__Task to carry out__. Below are entries; output exactly the lines from the one with "Zn2Si3CN4 [Cmc21]" to the one with "functional: ML-HSE06 with spin–orbit coupling", both included, and nothing else.

__Records for the exercise__.
lutetium orthovanadate [I41/amd], molybdenum substituting for vanadium
functional: ML-DD-RSH-CAM
remark: further charges may be stable
(0/+1) level relative to the valence band maximum: 4.5 eV

1L arsenene in contact with Bi(0001)
functional: ML-r2SCAN+rVV10
energy per unit area to separate the interface into unrelaxed slabs: 0.3 J m-2

TlPt2Se3 [P-3m1], fluorine substituting for selenium, at the chemical potential limit most favorable to the defect
functional: ML-r2SCAN with HSE06 band edges
remark: further charges may be stable
ΔHf (EF = E_VBM + Eg/2): 1.5 eV

Bi4SbO4Cl [C2/m]
functional: ML-r2SCAN+D4
predicted band gap: 0.1 eV

Cs3AsO3 [P213], T = 300 K
functional: ML-r2SCAN+rVV10
lattice thermal conductivity without isotope scattering: 0.5 W/m-K

Ca4C2IBr3N4 [P422]
functional: ML-r2SCAN+rVV10
effective mass of electrons: 0.8 m₀

Zn2Si3CN4 [Cmc21]
functional: ML-DFT (r2SCAN)
effective mass of electrons: 0.4 m₀

LaOF [P4/nmm], O on F's site
functional: ML-hybrid DFT (HSE06)
remark: further charges may be stable
(-1/0) level relative to the valence band maximum: 1.0 eV

YAgS2 [P212121], barium substituting for silver
functional: ML-hybrid DFT (HSE06)
remark: further charges may be stable
(0/+1) level relative to the valence band maximum: 2.4 eV

a-Ga58Si32As10
functional: ML-r2SCAN+D3
remark: a learned potential made the glass
energy of formation: -0.4 eV per atom

InAs0.1875P0.8125/In0.5Al0.5As0.5P0.5 on InAs(001)
functional: ML-HSE06 with spin–orbit coupling
remark: this method failed a lab check
conduction band step from InAs0.1875P0.8125 to In0.5Al0.5As0.5P0.5: 0.5 eV

Sc2V3Ge4 [P-62m]
functional: ML-DFT (r2SCAN)
predicted band gap: 0.0 eV

cubic ScAs(100) on monoclinic GdNbO4(010)
functional: ML-r2SCAN+rVV10 with HSE06 band edges
remark: this method failed a lab check; 4f levels left out
barrier height ΦBn: 0.7 eV

MgAu3Al5 [P4/nmm]
functional: ML-DFT (r2SCAN)
predicted band gap: 0.0 eV

Ta2NbCuTe6AsO5 [P42nm]
functional: ML-hybrid DFT (HSE06)
predicted band gap: 0.0 eV

ScFe2NiC [P4/mmm], (113) surface
functional: ML-RPBE
E_ads(O) from RPBE: -1.7 eV

a-(MgO)0.51(SiO2)0.33(SrO)0.16
functional: ML-hybrid DFT (HSE06)
remark: a learned potential made the glass
predicted Eg including tail states: 5.2 eV

DyCuZnGa2 [I4mm]
functional: ML-DFT-PBEsol
compression modulus: 98 GPa

SrTh3N4 [Pm-3m], (100) surface
functional: ML-DFT (r2SCAN)
vacuum work function: 1.9 eV

Cs3Sb3C3SeS2 [P21]
functional: ML-r2SCAN and r2SCAN+rVV10
static k value: 9

amorphous Si60Ta25Al11Cu4 oxynitride with 50% N
functional: ML-r2SCAN+rVV10
remark: a learned potential made the glass
formation energy E_f: -2.0 eV per atom

SrCd(SeO3)2 [P21/c]
functional: ML-DFT (r2SCAN)
average lattice thermal conductivity κL at room temperature without isotope scattering (Boltzmann transport equation, r2SCAN): 1.3 W/m-K

a-Si0.9Ta0.1O1.594N0.304
functional: ML-r2SCAN+rVV10
remark: a learned potential made the glass
elastic modulus: 88 GPa

YRu4Ca2 [P42/mnm]
functional: ML-DFT (r2SCAN)
G: 36 GPa

Ba2La4ZnPtO10 [Cmmm]
functional: ML-r2SCAN+U
remark: without LO-TO splitting
top zone-centre optical mode: 693 cm^-1

Nb3Sn in contact with Si(100), with segregated Pt
functional: ML-DFT (r2SCAN)
interface energy: 0.1 J m-2

La2AgSbS5 [Cmc21]
functional: ML-DFT (r2SCAN)
ΔHf: -1.4 eV per atom

Ti7Nb7Sn6 [Cmcm]
functional: ML-DFT (r2SCAN)
mean linear CTE at room temperature: 8 ppm/K

amorphous SiO2/HfO2 with an oxide layer of 75% Gd and 25% Nb
functional: ML-DFT (r2SCAN)
remark: a learned potential made the glass; this method failed a lab check; the HfO2 is largely crystalline
threshold voltage shift: -0.30 V

Au(001)–TiC(110) (rock salt structure) interface
functional: ML-r2SCAN+rVV10
remark: this method failed a lab check
ideal work of separation (W_sep): 2.9 J m-2

cubic SrTiO3(100)/InSe(0001) (P-6m2) heterojunction, fit 2
functional: ML-r2SCAN+rVV10 with HSE06 band edges
valence band step from InSe to SrTiO3: -1.1 eV

NiCrF5 [C2/c]
functional: ML-r2SCAN+U
ΔHf: -2.7 eV per atom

__Solution to this exercise__.
Zn2Si3CN4 [Cmc21]
functional: ML-DFT (r2SCAN)
effective mass of electrons: 0.4 m₀

LaOF [P4/nmm], O on F's site
functional: ML-hybrid DFT (HSE06)
remark: further charges may be stable
(-1/0) level relative to the valence band maximum: 1.0 eV

YAgS2 [P212121], barium substituting for silver
functional: ML-hybrid DFT (HSE06)
remark: further charges may be stable
(0/+1) level relative to the valence band maximum: 2.4 eV

a-Ga58Si32As10
functional: ML-r2SCAN+D3
remark: a learned potential made the glass
energy of formation: -0.4 eV per atom

InAs0.1875P0.8125/In0.5Al0.5As0.5P0.5 on InAs(001)
functional: ML-HSE06 with spin–orbit coupling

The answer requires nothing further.